# Action item
In the records below, begin at the line containing "C 2.698 5.376 15.238" and end at the line containing "Relaxed structures: Im-3m"; quote every line in that span exactly, including both boundary lines, and no others.
-*-*-
Ta 6.297 -0.011 4.681
Ta 2.527 -2.33 6.015
Ta 5.394 -2.345 6.041
Ta 5.349 2.331 6.022
Ta 8.243 2.299 6.001
Ta 2.539 -6.982 6.056
Ta 8.285 -2.368 6.136
Ta 7.174 -4.836 7.243
Ta 1.6 -4.57 7.33
Ta 4.397 -4.636 7.349
Ta 1.563 0.01 7.376
Ta 4.476 0.001 7.361
Ta 7.317 0.023 7.351
C 8.579 -3.453 8.087
Ta 6.632 -2.34 8.718
Ta 3.752 -6.972 8.797
Ta 0.749 -2.297 8.766
Ta 3.644 -2.291 8.757
Ta 6.5 2.323 8.789
Ta 1.036 -6.684 8.995
Ta 8.009 -4.594 10.023
Ta 5.124 -4.631 10.101
Ta 5.059 -0.005 10.125
Ta 2.271 0.065 10.14
Ta 7.894 0.062 10.136
Ta 2.265 -4.51 10.17
Ta 3.033 -6.944 11.541
Ta 0.138 -2.295 11.531
Ta 3.016 -2.278 11.544
Ta 5.888 -2.316 11.496
Ta 5.876 2.353 11.533
Ta 0.16 -6.958 11.58
Ta 6.808 -4.65 12.816
Ta 3.954 -4.644 12.843
Ta 1.07 0.029 12.837
Ta 3.923 0.015 12.846
Ta 6.789 0.01 12.834
Ta 1.076 -4.624 12.859
Ta 1.999 -6.995 14.207
Ta 1.994 -2.321 14.199
Ta 4.867 -2.33 14.19
Ta 7.725 -2.324 14.205
Ta 4.857 2.346 14.185
Ta 7.716 2.353 14.185
Ta 0.057 -4.661 15.542
Ta 2.92 -4.667 15.549
Ta 5.779 -4.676 15.532
Ta 0.051 0.004 15.538
Ta 2.914 -0.003 15.549
Ta 5.777 -0.003 15.531
Ta 0.975 -7.015 16.889
Ta 3.838 -7.02 16.885
Ta 0.973 -2.339 16.89
Ta 3.837 -2.344 16.891
Ta 6.698 -2.345 16.885
Ta 6.698 2.331 16.88
Ta 1.899 -4.685 18.241
Ta 4.76 -4.689 18.234
Ta 7.622 -4.687 18.232
Ta 1.898 -0.012 18.238
Ta 4.761 -0.016 18.233
Ta 7.623 -0.011 18.233
Ta 2.823 -7.03 19.584
Ta 2.825 -2.354 19.586
Ta 5.687 -2.356 19.582
Ta 8.548 -2.354 19.581
Ta 5.684 2.317 19.581
Ta 8.547 2.32 19.586
Ta 0.893 -4.695 20.933
Ta 3.755 -4.697 20.932
Ta 6.617 -4.697 20.928
Ta 0.892 -0.022 20.932
Ta 3.756 -0.022 20.932
Ta 6.618 -0.021 20.929
Ta 1.835 -7.035 22.278
Ta 1.836 -2.362 22.279
Ta 4.698 -2.362 22.279
Ta 7.559 -2.362 22.276
Ta 4.697 2.312 22.279
Ta 7.559 2.313 22.277
Ta 2.788 -4.7 23.632
Ta 5.65 -4.7 23.63
Ta 8.512 -4.699 23.631
Ta 2.788 -0.025 23.632
Ta 5.65 -0.025 23.63
Ta 8.512 -0.025 23.631
Ta 0.868 -7.034 24.937

Al 6.123 12.081 10.235
Al 6.132 1.72 10.279
Al 13.455 1.72 10.279
Al 1.238 3.456 10.29
Al 8.561 3.456 10.29
Rh -0.014 7.725 12.127
Rh 7.309 7.725 12.127
Al 4.969 3.382 12.223
Al 12.293 3.382 12.223
Rh 4.809 6.149 12.176
Rh 12.132 6.149 12.176
Rh 2.431 9.453 12.203
Rh 9.755 9.453 12.203
Al -4.878 12.076 12.223
Al 2.445 12.076 12.223
Al 2.502 1.732 12.261
Al 9.826 1.732 12.261
Rh 2.603 4.278 12.336
Rh 9.927 4.278 12.336
Rh -2.43 11.302 12.281
Rh 4.894 11.303 12.281
Rh 4.89 0.795 12.378
Rh 12.214 0.795 12.378
Rh 0.151 2.54 12.427
Rh 7.474 2.54 12.427
Al 0.026 5.133 12.429
Al 7.35 5.133 12.429
Al -0.109 10.273 12.432
Al 7.214 10.274 12.432
Al 2.333 6.838 12.73
Al 9.657 6.838 12.73
Al -2.513 8.696 12.663
Al 4.811 8.696 12.664
H 4.824 5.963 14.154
H 12.148 5.962 14.153
H 1.97 9.329 14.245
H 9.293 9.33 14.244
N -0.586 5.04 14.274
N 6.738 5.04 14.274
H -1.07 7.045 14.328
H 6.254 7.046 14.325
N -0.079 9.702 14.336
N 7.244 9.703 14.335
N 3.075 4.397 14.448
N 10.399 4.398 14.449
N -2.339 11.729 14.399
N 4.984 11.729 14.399
N 4.665 0.539 14.545
N 11.988 0.54 14.545
H 1.467 11.037 14.521
H 8.79 11.037 14.521
H 0.527 0.045 14.597
H 7.85 0.045 14.597
N 0.394 3.026 14.6
N 7.717 3.026 14.6
H 4.999 3.552 14.583
H 12.322 3.553 14.581
C -1.482 6.085 14.637
C 5.841 6.086 14.636
H -3.884 10.428 14.649
H 3.439 10.428 14.649
H 3.672 2.419 14.669
H 10.995 2.42 14.672
N 2.064 6.43 14.702
N 9.386 6.43 14.702
N -2.188 8.859 14.686
N 5.136 8.86 14.686
H 6.481 1.428 14.827
H 13.805 1.428 14.827
C 1.246 10.007 14.785
C 8.57 10.008 14.784
H 1.831 1.598 15.004
H 9.155 1.599 15.004
C 3.977 3.415 14.982
C 11.301 3.417 14.982
H 0.55 7.771 15.018
H 7.873 7.772 15.017
C -3.602 11.42 14.983
C 3.721 11.42 14.983
C 3.544 0.122 15.131
C 10.867 0.123 15.131
C -0.179 4.1 15.118
C 7.144 4.1 15.117
H 3.328 7.988 15.119
H 10.65 7.989 15.118
C 2.698 5.376 15.238
C 10.021 5.377 15.238
C -1.037 9.31 15.175
C 6.286 9.311 15.175
C 5.694 1.008 15.443
C 13.017 1.008 15.443
C 1.184 2.273 15.553
N -3.886 -7.072 -6.467
N -3.886 -3.942 -6.465
N -3.895 -0.848 -6.493
N -8.56 -8.654 -6.192
N -0.035 -8.644 -6.19
N -8.614 -5.5 -6.179
N -0.043 -5.498 -6.188
Ta -2.651 -8.666 -5.701
Zr -11.127 -5.516 -5.668
Ta -2.632 -5.522 -5.694
Ta -2.65 -2.375 -5.703
N -6.28 -10.215 -4.987
N -6.289 -7.058 -4.988
Ta 0.18 -7.017 -4.956
N 2.248 -7.05 -4.984
Ta -8.365 -3.862 -4.957
N -6.29 -3.911 -4.987
Ta 0.183 -3.871 -4.955
Ta -8.367 -7.031 -4.949
N -1.833 -10.142 -4.485
N -10.364 -7.173 -4.488
N -1.857 -7.072 -4.541
N -1.856 -3.945 -4.544
N -3.986 -8.663 -3.895
N -3.981 -5.52 -3.904
N -3.984 -2.375 -3.891
N 4.556 -5.514 -3.842
Ta -6.027 -8.753 -3.494
Ta 2.503 -8.755 -3.492
N 0.453 -8.678 -3.47
Ta -6.029 -5.602 -3.503
Ta 2.51 -5.601 -3.495
N -8.087 -5.542 -3.47
N 0.446 -5.541 -3.466
N 0.448 -2.403 -3.469
Ta -3.18 -10.217 -2.781
Ta -3.2 -7.072 -2.769
Ta 5.351 -7.083 -2.778
Ta -3.197 -3.928 -2.77
N -5.817 -7.111 -2.268
N 2.71 -7.112 -2.264
N -5.814 -3.964 -2.268
N 2.701 -3.959 -2.26
N -1.931 -11.825 -1.972
N -1.941 -8.665 -1.975
N -1.955 -5.528 -1.983
N -1.943 -2.384 -1.975
Y -0.073 -10.239 -1.658
Y -0.076 -7.094 -1.657
Y -0.077 -3.941 -1.654
Y -0.074 -0.793 -1.654
N -3.771 -10.244 -0.842
N -3.773 -7.112 -0.842
N 4.763 -7.087 -0.838
N -3.771 -3.921 -0.842
N 1.303 -8.639 -0.404
N -7.244 -5.509 -0.398
N 1.308 -5.51 -0.392
N 1.303 -2.378 -0.402
Ta 2.745 -10.263 -0.077
Ta -5.788 -7.113 -0.076
Ta 2.742 -7.11 -0.094
Ta 2.744 -3.962 -0.094

Zr in place of one Ta atom (N48Ta23Y8Zr, charge +1), loosely relaxed in r2SCAN:
80
Lattice="-5.8451 0 -8.4467 8.5313 -6.3016 0.0018 -8.5313 -6.3016 -0.0018" pbc="T T T"
Ta -3.399 -10.277 -8.413
Ta -0.111 -5.486 -8.352
Ta -8.591 -8.721 -8.303
Ta -8.452 -2.286 -8.305
Zr -8.535 -5.629 -8.153
N -7.175 -10.299 -7.998
N -7.098 -7.187 -7.958
Relaxed structures: Im-3m Mo(100) on Fm-3m LiH(100)

4 cells of Mo(100) on 5 of LiH(100), with [010] along [01-3]; the film is strained by +0.2% and +0.2% in the plane and +0.0% along its normal. The learned potential PET-MAD placed the film on the substrate, for up to three pairs of terminations. DFT then relaxed up to 6 Å on each side of the interface, with the rest of the substrate held and the rest of the film rigid, and the same atoms of each slab alone.

The interface (H45Li45Mo32), relaxed in r2SCAN+rVV10:
122
Lattice="2.822 5.6441 0 -5.6441 2.822 0 0 0 43.2" pbc="T T F"
H -1.411 1.412 7.311
H -4.233 4.234 7.311
H -1.411 4.234 7.311
H 1.411 4.234 7.311
H -1.411 7.056 7.311
Li -2.823 2.821 7.374
Li -0.001 2.821 7.374
Li -2.823 5.643 7.374
Li -0.001 5.643 7.374
Li 2.821 5.643 7.374
Li -1.413 1.412 9.294
H -5.643 2.823 9.298
H -2.821 2.823 9.298
H 0.001 2.823 9.298
Li -4.235 4.234 9.294
Li -1.413 4.234 9.294
Li 1.409 4.234 9.294
H -2.821 5.645 9.298
H 0.001 5.645 9.298
Li -1.413 7.056 9.294
Li 0 0 11.276
H -1.411 1.411 11.276
Li -2.822 2.822 11.276
Li 0 2.822 11.276
H -4.233 4.233 11.276
H -1.411 4.233 11.276
H 1.411 4.233 11.276
Li -2.822 5.644 11.276
Li 0 5.644 11.276
H -1.411 7.055 11.276
H 0 0 13.272
Li -1.411 1.411 13.272
H -2.822 2.822 13.272
H 0 2.822 13.272
Li -4.233 4.233 13.272
Li -1.411 4.233 13.272
Li 1.411 4.233 13.272
H -2.822 5.644 13.272
H 0 5.644 13.272
Li -1.411 7.055 13.272
Li 0 0 15.267
H -1.411 1.411 15.267
Li -2.822 2.822 15.267
Li 0 2.822 15.267
H -4.233 4.233 15.267
H -1.411 4.233 15.267
H 1.411 4.233 15.267
Li -2.822 5.644 15.267
Li 0 5.644 15.267
H -1.411 7.055 15.267
H 0 0 17.263
Li -1.411 1.411 17.263
H -2.822 2.822 17.263
H 0 2.822 17.263
Li -4.233 4.233 17.263
Li -1.411 4.233 17.263
Li 1.411 4.233 17.263
H -2.822 5.644 17.263
H 0 5.644 17.263
Li -1.411 7.055 17.263
H -1.404 1.401 19.229
Li -5.623 2.811 19.232
Li -2.828 2.802 19.23
Li 0 2.854 19.235
H -4.23 4.253 19.244
H -1.423 7.044 19.25
H -1.435 4.236 19.259
H 1.409 4.25 19.271
Li -0.037 5.628 19.26
Li -2.825 5.678 19.251
Li -1.4 1.373 21.096
Li -4.201 4.231 21.128
H -2.812 2.753 21.161
H -0.039 2.804 21.223
H -5.572 2.893 21.249
Li -1.573 4.201 21.262
Li 1.463 4.401 21.291
H -0.051 5.6 21.263
H -2.906 5.694 21.353
Li -1.364 7.046 21.352
Li 0.061 2.975 22.96
H -1.773 3.804 23.411
H 1.269 4.57 23.417
H -1.227 6.928 23.425
Li -3.042 6.107 23.55
Li -4.786 3.073 23.644
Li -0.517 5.156 23.576
Li -2.209 1.939 23.687
H -4.076 4.713 24.033
H -0.596 1.23 24.061
Mo -2.544 3.996 25.25
Mo 1.564 5.317 25.249
Mo 0.229 2.449 25.364
Mo -1.226 6.839 25.358
Mo -1.929 1.848 26.741
Mo -0.488 4.669 26.721
Mo -3.302 6.071 26.743
Mo -4.744 3.253 26.754
Mo 0.202 2.55 28.385
Mo -2.609 3.963 28.376
Mo 1.606 5.369 28.376
Mo -1.209 6.782 28.391
Mo -1.91 1.842 29.886
Mo -4.735 3.254 29.889
Mo -0.502 4.665 29.885
Mo -3.325 6.075 29.886
Mo 0.204 2.547 31.504
Mo -2.618 3.958 31.504
Mo 1.615 5.37 31.504
Mo -1.207 6.781 31.504
Mo -1.911 1.844 33.035
Mo -4.733 3.255 33.035
Mo -0.5 4.666 33.035
Mo -3.322 6.077 33.035
Mo 0.207 2.548 34.693
Mo -2.615 3.959 34.693
Mo 1.618 5.37 34.693
Mo -1.204 6.781 34.693
Mo -1.902 1.846 36.041
Mo -4.724 3.257 36.041
Mo -0.491 4.668 36.041
Mo -3.313 6.079 36.041

The strained slab of Im-3m Mo(100) alone (Mo32), relaxed in r2SCAN+rVV10:
32
Lattice="2.822 5.6441 0 -5.6441 2.822 0 0 0 24" pbc="T T F"
Mo 0.181 2.56 6.662
Mo -2.64 3.971 6.662
Mo 1.593 5.382 6.662
Mo -1.229 6.793 6.662
Mo -1.937 1.854 8.027
Mo -4.76 3.265 8.027
Mo -0.527 4.676 8.027
Mo -3.349 6.087 8.027
Mo 0.179 2.559 9.687
Mo -2.643 3.971 9.687
Mo 1.59 5.381 9.687
Mo -1.232 6.793 9.687
Mo -1.938 1.854 11.185
Mo -4.76 3.265 11.185
Mo -0.527 4.676 11.185
Mo -3.349 6.087 11.185
Mo 0.178 2.559 12.798
Mo -2.644 3.97 12.798
Mo 1.589 5.382 12.798
Mo -1.233 6.793 12.798
Mo -1.936 1.856 14.329
Mo -4.758 3.267 14.329
Mo -0.525 4.678 14.329
Mo -3.348 6.089 14.329
Mo 0.182 2.56 15.986
Mo -2.64 3.971 15.986
Mo 1.592 5.382 15.986
Mo -1.23 6.793 15.986
Mo -1.927 1.858 17.335
Mo -4.749 3.269 17.335
Mo -0.516 4.68 17.335
Mo -3.338 6.091 17.335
-*-*-
# Answer box
C 2.698 5.376 15.238
C 10.021 5.377 15.238
C -1.037 9.31 15.175
C 6.286 9.311 15.175
C 5.694 1.008 15.443
C 13.017 1.008 15.443
C 1.184 2.273 15.553
N -3.886 -7.072 -6.467
N -3.886 -3.942 -6.465
N -3.895 -0.848 -6.493
N -8.56 -8.654 -6.192
N -0.035 -8.644 -6.19
N -8.614 -5.5 -6.179
N -0.043 -5.498 -6.188
Ta -2.651 -8.666 -5.701
Zr -11.127 -5.516 -5.668
Ta -2.632 -5.522 -5.694
Ta -2.65 -2.375 -5.703
N -6.28 -10.215 -4.987
N -6.289 -7.058 -4.988
Ta 0.18 -7.017 -4.956
N 2.248 -7.05 -4.984
Ta -8.365 -3.862 -4.957
N -6.29 -3.911 -4.987
Ta 0.183 -3.871 -4.955
Ta -8.367 -7.031 -4.949
N -1.833 -10.142 -4.485
N -10.364 -7.173 -4.488
N -1.857 -7.072 -4.541
N -1.856 -3.945 -4.544
N -3.986 -8.663 -3.895
N -3.981 -5.52 -3.904
N -3.984 -2.375 -3.891
N 4.556 -5.514 -3.842
Ta -6.027 -8.753 -3.494
Ta 2.503 -8.755 -3.492
N 0.453 -8.678 -3.47
Ta -6.029 -5.602 -3.503
Ta 2.51 -5.601 -3.495
N -8.087 -5.542 -3.47
N 0.446 -5.541 -3.466
N 0.448 -2.403 -3.469
Ta -3.18 -10.217 -2.781
Ta -3.2 -7.072 -2.769
Ta 5.351 -7.083 -2.778
Ta -3.197 -3.928 -2.77
N -5.817 -7.111 -2.268
N 2.71 -7.112 -2.264
N -5.814 -3.964 -2.268
N 2.701 -3.959 -2.26
N -1.931 -11.825 -1.972
N -1.941 -8.665 -1.975
N -1.955 -5.528 -1.983
N -1.943 -2.384 -1.975
Y -0.073 -10.239 -1.658
Y -0.076 -7.094 -1.657
Y -0.077 -3.941 -1.654
Y -0.074 -0.793 -1.654
N -3.771 -10.244 -0.842
N -3.773 -7.112 -0.842
N 4.763 -7.087 -0.838
N -3.771 -3.921 -0.842
N 1.303 -8.639 -0.404
N -7.244 -5.509 -0.398
N 1.308 -5.51 -0.392
N 1.303 -2.378 -0.402
Ta 2.745 -10.263 -0.077
Ta -5.788 -7.113 -0.076
Ta 2.742 -7.11 -0.094
Ta 2.744 -3.962 -0.094

Zr in place of one Ta atom (N48Ta23Y8Zr, charge +1), loosely relaxed in r2SCAN:
80
Lattice="-5.8451 0 -8.4467 8.5313 -6.3016 0.0018 -8.5313 -6.3016 -0.0018" pbc="T T T"
Ta -3.399 -10.277 -8.413
Ta -0.111 -5.486 -8.352
Ta -8.591 -8.721 -8.303
Ta -8.452 -2.286 -8.305
Zr -8.535 -5.629 -8.153
N -7.175 -10.299 -7.998
N -7.098 -7.187 -7.958
Relaxed structures: Im-3m Mo(100) on Fm-3m LiH(100)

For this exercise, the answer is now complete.